▸ ACTION ITEM:
Check each line of the listing for the string "Cmcm". Copy those where it appears.
-------- MATERIAL PROVIDED
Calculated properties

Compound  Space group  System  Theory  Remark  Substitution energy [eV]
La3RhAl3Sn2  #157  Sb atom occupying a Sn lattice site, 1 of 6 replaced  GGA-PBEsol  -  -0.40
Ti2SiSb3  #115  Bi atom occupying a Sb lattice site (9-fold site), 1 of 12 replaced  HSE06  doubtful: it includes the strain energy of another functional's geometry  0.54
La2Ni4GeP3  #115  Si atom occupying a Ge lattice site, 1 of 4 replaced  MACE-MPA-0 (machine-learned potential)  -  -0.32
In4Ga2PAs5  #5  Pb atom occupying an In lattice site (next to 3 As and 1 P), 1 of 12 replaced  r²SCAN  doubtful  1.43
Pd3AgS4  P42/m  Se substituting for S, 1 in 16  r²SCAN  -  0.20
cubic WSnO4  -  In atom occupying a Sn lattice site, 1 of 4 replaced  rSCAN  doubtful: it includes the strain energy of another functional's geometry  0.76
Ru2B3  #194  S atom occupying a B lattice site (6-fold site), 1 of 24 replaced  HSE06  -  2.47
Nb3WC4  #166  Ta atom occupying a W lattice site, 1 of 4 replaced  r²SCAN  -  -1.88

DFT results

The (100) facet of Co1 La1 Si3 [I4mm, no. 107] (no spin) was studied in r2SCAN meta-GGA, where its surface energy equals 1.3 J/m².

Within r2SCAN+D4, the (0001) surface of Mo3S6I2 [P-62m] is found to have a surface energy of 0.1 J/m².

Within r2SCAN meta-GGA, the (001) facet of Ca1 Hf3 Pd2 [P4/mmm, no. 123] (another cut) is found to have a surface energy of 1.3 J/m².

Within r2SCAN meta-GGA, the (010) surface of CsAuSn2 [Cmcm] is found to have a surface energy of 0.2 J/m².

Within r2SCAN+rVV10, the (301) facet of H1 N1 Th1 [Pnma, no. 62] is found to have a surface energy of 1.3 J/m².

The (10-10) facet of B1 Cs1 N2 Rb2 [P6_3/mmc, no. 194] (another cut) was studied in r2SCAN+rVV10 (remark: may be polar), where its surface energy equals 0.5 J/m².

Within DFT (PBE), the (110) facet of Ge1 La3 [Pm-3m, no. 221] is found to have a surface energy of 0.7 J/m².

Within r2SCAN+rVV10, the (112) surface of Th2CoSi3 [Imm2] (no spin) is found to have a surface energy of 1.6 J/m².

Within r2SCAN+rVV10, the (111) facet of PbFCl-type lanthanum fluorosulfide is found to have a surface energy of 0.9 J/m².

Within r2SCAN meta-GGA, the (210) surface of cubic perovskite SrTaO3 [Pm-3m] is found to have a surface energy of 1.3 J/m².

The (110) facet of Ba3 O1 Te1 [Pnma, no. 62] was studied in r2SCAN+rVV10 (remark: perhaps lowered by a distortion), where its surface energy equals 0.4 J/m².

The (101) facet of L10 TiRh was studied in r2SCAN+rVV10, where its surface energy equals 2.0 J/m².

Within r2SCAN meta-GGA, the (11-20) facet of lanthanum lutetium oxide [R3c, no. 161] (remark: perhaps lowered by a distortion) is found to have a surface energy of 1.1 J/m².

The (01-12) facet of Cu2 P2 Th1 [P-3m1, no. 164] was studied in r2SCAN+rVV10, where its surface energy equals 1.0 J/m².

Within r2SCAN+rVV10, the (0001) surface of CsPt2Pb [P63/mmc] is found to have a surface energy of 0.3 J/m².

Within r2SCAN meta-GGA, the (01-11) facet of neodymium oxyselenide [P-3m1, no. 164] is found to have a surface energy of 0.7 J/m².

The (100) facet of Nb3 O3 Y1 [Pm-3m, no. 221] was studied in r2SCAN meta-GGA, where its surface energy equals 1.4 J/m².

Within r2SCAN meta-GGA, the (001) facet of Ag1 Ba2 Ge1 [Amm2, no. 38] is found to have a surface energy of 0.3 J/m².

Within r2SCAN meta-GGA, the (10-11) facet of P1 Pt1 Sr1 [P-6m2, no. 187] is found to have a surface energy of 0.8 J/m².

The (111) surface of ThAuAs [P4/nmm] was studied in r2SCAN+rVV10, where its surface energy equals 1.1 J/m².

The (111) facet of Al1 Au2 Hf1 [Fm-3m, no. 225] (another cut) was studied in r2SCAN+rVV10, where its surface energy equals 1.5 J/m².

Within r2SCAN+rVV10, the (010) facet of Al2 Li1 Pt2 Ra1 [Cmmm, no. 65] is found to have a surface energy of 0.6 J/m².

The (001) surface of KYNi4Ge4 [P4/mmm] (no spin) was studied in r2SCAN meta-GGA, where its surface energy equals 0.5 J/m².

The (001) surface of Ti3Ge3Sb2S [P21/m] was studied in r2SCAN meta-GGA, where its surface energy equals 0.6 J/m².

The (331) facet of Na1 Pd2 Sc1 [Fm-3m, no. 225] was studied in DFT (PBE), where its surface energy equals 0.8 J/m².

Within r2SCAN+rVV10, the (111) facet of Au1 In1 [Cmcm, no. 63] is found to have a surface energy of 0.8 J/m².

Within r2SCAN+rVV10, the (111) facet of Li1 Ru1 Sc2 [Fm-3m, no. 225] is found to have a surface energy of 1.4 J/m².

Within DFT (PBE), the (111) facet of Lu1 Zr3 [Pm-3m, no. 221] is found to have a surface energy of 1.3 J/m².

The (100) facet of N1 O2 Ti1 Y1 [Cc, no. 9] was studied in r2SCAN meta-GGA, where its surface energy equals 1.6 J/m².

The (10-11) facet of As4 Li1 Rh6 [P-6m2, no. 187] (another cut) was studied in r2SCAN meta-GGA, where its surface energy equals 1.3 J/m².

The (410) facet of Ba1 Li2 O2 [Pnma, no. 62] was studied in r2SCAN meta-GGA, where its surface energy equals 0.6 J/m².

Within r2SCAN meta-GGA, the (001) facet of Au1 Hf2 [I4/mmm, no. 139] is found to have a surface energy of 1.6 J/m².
----------------
▸ ANSWER:
Within r2SCAN meta-GGA, the (010) surface of CsAuSn2 [Cmcm] is found to have a surface energy of 0.2 J/m².
Within r2SCAN+rVV10, the (111) facet of Au1 In1 [Cmcm, no. 63] is found to have a surface energy of 0.8 J/m².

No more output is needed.